**What you are asked to do:** Filter the entries for the word "enthalpy". Copy each line in which it occurs.

**The input:**

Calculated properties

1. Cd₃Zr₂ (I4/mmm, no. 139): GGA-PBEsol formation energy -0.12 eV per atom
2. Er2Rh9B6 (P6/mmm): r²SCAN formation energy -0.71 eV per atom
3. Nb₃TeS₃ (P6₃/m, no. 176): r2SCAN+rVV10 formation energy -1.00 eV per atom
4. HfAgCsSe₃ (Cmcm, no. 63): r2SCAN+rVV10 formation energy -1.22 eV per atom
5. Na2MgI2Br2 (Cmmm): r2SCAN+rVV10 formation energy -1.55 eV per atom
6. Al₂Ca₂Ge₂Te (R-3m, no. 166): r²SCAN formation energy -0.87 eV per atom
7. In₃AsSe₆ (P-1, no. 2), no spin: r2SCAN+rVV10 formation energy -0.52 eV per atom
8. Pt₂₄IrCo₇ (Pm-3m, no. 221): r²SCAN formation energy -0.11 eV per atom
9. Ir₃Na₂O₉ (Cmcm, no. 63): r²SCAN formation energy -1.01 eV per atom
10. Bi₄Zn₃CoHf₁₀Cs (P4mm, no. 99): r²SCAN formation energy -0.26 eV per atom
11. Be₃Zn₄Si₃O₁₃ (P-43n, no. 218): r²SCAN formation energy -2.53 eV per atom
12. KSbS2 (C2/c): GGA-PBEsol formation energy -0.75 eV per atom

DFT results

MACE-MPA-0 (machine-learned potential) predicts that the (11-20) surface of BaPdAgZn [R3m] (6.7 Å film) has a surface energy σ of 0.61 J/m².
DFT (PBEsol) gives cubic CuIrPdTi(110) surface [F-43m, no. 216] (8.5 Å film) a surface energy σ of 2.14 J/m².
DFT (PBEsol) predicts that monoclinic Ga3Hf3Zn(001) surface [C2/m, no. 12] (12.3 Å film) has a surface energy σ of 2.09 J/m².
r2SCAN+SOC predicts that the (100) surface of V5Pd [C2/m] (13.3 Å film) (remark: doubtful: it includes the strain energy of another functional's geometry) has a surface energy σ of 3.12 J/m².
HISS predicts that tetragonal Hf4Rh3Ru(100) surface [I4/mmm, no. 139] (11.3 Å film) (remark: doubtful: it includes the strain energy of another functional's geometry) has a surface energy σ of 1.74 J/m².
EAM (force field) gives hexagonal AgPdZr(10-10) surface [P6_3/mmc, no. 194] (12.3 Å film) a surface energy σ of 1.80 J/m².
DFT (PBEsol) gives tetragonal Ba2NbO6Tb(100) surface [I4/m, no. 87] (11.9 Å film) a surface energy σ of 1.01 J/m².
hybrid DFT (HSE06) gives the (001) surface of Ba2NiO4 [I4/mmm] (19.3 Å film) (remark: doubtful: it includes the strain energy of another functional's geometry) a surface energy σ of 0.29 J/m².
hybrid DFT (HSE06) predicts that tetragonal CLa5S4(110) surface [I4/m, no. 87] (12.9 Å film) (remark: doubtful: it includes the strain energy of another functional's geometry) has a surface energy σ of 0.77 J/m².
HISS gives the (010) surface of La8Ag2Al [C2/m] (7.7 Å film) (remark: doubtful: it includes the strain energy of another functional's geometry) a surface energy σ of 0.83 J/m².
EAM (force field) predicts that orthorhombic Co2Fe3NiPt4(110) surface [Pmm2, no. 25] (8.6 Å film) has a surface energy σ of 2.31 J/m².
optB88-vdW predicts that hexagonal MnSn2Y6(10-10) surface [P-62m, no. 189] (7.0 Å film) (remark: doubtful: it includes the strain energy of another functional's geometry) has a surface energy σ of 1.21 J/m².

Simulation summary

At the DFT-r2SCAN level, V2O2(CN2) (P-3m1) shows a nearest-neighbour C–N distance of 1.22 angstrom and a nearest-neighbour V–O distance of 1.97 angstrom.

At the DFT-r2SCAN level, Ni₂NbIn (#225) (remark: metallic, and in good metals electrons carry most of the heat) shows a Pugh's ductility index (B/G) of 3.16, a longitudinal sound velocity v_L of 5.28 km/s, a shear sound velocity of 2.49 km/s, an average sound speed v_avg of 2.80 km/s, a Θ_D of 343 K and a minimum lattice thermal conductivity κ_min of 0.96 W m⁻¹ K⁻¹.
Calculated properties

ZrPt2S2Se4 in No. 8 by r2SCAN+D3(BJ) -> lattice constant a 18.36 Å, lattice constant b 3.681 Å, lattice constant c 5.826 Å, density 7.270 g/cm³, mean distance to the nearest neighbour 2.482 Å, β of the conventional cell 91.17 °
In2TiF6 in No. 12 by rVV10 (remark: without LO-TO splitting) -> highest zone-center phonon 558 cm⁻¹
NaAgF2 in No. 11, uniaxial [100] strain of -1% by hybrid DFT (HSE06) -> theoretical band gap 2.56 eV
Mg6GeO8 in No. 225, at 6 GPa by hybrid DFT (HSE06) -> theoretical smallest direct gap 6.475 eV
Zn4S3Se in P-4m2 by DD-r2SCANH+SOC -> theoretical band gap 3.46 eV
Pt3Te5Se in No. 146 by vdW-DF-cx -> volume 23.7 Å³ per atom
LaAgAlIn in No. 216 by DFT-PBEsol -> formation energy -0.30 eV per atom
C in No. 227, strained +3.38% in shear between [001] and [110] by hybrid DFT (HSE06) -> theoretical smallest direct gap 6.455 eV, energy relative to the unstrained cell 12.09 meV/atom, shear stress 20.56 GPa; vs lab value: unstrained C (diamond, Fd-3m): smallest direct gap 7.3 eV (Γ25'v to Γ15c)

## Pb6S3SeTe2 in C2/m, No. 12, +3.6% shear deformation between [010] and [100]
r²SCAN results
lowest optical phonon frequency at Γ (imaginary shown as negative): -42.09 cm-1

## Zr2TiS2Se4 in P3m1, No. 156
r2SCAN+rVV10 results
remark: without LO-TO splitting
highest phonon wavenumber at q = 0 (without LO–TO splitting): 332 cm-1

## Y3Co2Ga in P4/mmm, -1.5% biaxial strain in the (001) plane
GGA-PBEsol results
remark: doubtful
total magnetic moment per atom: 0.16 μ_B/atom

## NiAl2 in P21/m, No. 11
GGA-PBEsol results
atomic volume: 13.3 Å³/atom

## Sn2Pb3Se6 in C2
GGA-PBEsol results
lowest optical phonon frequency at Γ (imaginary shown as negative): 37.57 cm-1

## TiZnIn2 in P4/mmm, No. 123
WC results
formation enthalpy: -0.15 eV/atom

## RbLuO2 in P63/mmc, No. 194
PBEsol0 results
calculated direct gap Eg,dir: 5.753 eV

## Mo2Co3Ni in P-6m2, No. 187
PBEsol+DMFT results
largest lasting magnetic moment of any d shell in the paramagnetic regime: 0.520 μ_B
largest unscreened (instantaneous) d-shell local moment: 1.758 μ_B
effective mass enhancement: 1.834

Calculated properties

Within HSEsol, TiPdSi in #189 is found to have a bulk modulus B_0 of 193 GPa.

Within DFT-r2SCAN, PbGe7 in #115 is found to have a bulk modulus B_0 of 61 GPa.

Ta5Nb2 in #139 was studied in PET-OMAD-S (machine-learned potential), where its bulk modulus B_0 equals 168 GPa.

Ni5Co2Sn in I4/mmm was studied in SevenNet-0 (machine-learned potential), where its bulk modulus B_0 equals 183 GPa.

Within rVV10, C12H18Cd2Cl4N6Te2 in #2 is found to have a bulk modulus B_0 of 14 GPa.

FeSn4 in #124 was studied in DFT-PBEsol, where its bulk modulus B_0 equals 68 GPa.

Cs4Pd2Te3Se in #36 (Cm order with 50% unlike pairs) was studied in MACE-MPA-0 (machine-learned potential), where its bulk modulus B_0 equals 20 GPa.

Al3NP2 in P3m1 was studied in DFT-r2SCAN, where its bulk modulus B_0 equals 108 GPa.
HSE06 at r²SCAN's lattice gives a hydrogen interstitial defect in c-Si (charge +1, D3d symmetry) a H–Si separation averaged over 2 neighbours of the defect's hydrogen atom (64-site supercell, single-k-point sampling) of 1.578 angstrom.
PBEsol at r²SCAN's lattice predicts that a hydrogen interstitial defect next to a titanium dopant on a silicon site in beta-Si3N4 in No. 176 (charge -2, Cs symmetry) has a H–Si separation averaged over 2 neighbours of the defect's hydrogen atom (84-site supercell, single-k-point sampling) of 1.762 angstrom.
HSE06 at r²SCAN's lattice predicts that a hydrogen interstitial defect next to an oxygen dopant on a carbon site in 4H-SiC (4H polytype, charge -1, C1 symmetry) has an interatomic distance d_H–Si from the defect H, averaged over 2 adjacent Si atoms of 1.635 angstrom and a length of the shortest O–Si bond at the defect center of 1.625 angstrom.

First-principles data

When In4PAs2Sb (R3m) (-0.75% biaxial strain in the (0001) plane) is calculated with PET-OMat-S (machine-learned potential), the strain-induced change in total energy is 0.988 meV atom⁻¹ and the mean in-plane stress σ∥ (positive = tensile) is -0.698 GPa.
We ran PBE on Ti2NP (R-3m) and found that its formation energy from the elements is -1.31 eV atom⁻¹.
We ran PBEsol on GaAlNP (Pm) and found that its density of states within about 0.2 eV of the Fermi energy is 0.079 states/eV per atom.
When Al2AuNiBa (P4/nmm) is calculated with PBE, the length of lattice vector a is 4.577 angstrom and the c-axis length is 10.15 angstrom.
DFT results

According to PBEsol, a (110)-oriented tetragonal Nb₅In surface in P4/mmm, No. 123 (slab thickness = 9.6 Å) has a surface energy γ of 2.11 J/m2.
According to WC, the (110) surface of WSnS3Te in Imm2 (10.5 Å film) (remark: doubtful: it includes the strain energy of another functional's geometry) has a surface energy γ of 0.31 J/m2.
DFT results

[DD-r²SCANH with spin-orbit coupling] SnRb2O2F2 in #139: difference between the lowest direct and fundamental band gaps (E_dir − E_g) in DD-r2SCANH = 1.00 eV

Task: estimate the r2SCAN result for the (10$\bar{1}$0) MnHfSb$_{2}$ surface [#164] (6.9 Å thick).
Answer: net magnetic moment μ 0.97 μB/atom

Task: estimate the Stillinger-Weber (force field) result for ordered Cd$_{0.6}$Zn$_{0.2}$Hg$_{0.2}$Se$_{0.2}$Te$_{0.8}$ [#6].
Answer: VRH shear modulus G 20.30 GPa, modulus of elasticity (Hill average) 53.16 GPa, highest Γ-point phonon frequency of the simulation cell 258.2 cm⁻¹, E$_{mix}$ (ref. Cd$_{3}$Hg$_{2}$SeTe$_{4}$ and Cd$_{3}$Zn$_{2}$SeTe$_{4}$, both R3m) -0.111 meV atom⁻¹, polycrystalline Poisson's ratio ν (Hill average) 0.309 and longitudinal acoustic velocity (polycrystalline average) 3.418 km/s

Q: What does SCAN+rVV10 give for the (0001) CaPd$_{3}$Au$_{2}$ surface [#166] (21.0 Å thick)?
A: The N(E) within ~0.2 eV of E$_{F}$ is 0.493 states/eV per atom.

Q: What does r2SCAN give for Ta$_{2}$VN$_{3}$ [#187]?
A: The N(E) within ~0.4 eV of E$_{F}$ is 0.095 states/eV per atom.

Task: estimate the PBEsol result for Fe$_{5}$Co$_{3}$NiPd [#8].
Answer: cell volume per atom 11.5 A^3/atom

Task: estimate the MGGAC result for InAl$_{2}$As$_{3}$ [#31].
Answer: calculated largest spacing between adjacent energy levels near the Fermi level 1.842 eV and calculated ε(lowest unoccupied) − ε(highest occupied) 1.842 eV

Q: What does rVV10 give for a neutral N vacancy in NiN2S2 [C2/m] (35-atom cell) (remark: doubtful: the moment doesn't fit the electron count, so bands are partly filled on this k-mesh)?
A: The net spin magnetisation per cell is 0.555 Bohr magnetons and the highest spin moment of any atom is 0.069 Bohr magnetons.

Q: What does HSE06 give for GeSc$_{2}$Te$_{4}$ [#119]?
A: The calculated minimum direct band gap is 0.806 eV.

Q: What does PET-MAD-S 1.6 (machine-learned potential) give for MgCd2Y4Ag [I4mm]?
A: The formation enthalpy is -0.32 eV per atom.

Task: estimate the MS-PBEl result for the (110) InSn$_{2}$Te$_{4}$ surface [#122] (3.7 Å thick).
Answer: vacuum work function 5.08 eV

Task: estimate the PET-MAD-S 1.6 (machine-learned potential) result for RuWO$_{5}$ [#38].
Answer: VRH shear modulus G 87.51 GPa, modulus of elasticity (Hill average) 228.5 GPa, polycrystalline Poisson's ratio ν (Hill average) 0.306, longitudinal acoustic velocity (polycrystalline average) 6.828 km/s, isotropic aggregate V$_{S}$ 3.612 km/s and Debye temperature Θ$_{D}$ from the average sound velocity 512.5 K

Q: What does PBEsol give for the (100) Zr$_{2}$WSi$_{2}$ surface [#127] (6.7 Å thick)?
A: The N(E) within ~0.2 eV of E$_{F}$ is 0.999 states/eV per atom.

**Answer section:**
formation enthalpy: -0.15 eV/atom
A: The formation enthalpy is -0.32 eV per atom.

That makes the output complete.